WORK TO BE COMPLETED: Show each line of the records in which the word "surface" occurs.

RECORDED INFORMATION:

^^^^

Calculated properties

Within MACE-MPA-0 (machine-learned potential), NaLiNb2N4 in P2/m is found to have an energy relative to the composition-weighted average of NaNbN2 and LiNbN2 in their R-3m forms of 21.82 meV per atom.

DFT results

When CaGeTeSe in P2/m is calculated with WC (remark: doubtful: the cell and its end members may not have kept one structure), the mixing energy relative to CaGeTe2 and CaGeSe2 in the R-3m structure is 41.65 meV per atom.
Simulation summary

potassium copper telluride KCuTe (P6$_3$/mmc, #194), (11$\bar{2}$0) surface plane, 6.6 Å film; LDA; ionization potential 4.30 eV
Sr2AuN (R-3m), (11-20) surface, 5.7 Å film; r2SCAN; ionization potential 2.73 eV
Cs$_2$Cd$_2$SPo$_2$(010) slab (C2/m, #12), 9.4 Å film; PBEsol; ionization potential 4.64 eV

^^^^

RESPONSE BELOW:
potassium copper telluride KCuTe (P6$_3$/mmc, #194), (11$\bar{2}$0) surface plane, 6.6 Å film; LDA; ionization potential 4.30 eV
Sr2AuN (R-3m), (11-20) surface, 5.7 Å film; r2SCAN; ionization potential 2.73 eV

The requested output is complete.